Task brief
Once the line with "InHfNbO₆ (Cmm2, orthorhombic), T" is found in the data, output it and each following line exactly, up to and including the line with "AlAs0.8125Sb0.1875/In0.5Ga0.5P on ZnSe(001);", and nothing before or after.

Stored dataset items
<<<<
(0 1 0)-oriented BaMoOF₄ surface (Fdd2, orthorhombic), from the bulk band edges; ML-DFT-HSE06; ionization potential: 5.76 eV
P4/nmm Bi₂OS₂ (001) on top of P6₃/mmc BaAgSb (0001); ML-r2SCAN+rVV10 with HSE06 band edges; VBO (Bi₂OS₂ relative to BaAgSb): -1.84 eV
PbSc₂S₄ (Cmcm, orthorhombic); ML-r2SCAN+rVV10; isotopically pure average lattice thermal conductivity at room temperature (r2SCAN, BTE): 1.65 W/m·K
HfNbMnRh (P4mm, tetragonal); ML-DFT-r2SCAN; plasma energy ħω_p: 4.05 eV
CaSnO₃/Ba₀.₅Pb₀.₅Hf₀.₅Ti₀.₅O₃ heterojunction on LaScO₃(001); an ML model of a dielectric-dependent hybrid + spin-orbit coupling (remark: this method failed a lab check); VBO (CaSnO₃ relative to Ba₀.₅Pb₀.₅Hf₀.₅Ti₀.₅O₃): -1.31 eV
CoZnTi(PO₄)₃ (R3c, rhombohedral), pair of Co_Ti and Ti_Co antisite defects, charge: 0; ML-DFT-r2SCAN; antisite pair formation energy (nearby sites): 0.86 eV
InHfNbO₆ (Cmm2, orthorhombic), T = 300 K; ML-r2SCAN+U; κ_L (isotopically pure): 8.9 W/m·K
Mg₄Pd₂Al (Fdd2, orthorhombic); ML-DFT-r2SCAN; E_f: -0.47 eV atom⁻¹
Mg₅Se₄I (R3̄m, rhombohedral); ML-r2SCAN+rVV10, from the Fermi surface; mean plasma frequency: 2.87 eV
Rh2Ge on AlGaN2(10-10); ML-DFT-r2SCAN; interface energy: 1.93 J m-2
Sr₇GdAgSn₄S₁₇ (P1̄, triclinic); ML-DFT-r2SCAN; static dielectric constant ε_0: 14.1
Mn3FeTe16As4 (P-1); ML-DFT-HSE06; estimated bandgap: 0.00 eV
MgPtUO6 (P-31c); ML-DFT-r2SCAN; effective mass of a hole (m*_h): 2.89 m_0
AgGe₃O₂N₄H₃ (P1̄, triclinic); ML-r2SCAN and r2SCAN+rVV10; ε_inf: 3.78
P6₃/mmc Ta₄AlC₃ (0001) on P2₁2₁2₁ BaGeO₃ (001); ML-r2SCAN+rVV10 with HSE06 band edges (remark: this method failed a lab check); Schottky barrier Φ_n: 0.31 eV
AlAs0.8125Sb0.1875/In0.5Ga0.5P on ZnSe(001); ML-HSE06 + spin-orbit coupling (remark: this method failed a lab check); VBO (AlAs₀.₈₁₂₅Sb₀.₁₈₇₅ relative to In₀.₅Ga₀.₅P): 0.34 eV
>>>>
<<<<
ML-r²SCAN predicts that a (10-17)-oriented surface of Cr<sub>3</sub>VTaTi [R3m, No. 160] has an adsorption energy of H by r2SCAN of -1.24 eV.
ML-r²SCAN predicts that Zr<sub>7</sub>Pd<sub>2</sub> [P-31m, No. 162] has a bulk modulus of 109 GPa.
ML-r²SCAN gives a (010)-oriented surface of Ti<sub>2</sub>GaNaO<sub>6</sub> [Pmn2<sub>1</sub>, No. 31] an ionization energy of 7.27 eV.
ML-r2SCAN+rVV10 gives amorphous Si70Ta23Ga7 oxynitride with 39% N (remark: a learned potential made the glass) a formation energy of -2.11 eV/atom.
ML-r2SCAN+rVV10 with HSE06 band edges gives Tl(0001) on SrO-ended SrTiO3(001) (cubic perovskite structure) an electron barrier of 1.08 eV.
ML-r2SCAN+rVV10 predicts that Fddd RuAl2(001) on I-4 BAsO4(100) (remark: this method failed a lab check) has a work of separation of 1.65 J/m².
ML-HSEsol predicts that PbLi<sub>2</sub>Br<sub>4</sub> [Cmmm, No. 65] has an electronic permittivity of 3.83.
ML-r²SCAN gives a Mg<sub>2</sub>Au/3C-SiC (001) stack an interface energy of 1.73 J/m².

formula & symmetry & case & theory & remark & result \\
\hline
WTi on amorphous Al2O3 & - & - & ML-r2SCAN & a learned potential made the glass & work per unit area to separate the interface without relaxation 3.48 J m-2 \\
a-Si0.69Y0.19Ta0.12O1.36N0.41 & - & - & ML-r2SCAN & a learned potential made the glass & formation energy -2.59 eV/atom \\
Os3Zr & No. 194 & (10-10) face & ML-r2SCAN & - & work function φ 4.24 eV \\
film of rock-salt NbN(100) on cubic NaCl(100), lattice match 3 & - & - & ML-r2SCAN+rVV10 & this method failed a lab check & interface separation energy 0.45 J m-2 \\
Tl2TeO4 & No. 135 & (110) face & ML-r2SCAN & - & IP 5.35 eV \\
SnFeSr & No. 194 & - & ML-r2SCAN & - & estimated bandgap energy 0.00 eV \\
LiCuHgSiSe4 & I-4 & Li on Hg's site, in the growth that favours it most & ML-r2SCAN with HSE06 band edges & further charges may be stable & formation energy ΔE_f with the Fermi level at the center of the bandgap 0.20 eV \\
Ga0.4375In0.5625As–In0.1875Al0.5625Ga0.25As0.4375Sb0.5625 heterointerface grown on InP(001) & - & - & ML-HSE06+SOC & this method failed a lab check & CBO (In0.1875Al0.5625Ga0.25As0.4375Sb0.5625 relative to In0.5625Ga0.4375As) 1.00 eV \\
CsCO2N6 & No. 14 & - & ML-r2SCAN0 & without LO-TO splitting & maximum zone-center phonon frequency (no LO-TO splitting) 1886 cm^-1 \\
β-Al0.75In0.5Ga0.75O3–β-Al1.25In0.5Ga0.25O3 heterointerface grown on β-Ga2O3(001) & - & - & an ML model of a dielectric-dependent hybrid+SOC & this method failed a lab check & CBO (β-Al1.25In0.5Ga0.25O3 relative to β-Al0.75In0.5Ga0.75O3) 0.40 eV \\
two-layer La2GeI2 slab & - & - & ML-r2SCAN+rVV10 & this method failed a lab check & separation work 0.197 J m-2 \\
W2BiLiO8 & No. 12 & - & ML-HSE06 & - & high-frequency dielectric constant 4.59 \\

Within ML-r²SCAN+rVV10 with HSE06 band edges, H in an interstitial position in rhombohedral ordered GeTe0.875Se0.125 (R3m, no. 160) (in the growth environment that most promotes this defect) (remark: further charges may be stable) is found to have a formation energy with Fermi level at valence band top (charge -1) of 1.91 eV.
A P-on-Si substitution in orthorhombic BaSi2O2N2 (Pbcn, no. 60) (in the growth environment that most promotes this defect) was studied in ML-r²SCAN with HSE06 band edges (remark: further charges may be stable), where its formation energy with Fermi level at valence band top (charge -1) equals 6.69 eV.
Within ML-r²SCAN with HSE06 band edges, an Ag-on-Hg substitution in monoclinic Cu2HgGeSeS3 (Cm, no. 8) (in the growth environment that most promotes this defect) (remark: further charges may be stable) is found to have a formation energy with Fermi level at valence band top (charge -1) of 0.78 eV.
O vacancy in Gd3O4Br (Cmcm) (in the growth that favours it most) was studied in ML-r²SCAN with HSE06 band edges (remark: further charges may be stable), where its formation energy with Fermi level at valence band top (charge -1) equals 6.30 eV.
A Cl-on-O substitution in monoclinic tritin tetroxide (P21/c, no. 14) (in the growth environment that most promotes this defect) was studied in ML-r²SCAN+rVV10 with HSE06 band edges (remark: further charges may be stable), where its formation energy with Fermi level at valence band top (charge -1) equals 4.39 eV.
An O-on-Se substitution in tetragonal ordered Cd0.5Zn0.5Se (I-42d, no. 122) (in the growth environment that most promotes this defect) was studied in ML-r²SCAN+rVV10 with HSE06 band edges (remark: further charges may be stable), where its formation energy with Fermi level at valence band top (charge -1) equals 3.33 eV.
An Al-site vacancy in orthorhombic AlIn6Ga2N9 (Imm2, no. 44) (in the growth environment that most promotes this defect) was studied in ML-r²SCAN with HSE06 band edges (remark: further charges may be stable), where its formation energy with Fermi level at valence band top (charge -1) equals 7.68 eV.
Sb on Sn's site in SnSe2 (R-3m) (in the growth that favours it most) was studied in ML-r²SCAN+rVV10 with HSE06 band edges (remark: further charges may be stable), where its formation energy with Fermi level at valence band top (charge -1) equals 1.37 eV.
>>>>
Result for this task
InHfNbO₆ (Cmm2, orthorhombic), T = 300 K; ML-r2SCAN+U; κ_L (isotopically pure): 8.9 W/m·K
Mg₄Pd₂Al (Fdd2, orthorhombic); ML-DFT-r2SCAN; E_f: -0.47 eV atom⁻¹
Mg₅Se₄I (R3̄m, rhombohedral); ML-r2SCAN+rVV10, from the Fermi surface; mean plasma frequency: 2.87 eV
Rh2Ge on AlGaN2(10-10); ML-DFT-r2SCAN; interface energy: 1.93 J m-2
Sr₇GdAgSn₄S₁₇ (P1̄, triclinic); ML-DFT-r2SCAN; static dielectric constant ε_0: 14.1
Mn3FeTe16As4 (P-1); ML-DFT-HSE06; estimated bandgap: 0.00 eV
MgPtUO6 (P-31c); ML-DFT-r2SCAN; effective mass of a hole (m*_h): 2.89 m_0
AgGe₃O₂N₄H₃ (P1̄, triclinic); ML-r2SCAN and r2SCAN+rVV10; ε_inf: 3.78
P6₃/mmc Ta₄AlC₃ (0001) on P2₁2₁2₁ BaGeO₃ (001); ML-r2SCAN+rVV10 with HSE06 band edges (remark: this method failed a lab check); Schottky barrier Φ_n: 0.31 eV
AlAs0.8125Sb0.1875/In0.5Ga0.5P on ZnSe(001); ML-HSE06 + spin-orbit coupling (remark: this method failed a lab check); VBO (AlAs₀.₈₁₂₅Sb₀.₁₈₇₅ relative to In₀.₅Ga₀.₅P): 0.34 eV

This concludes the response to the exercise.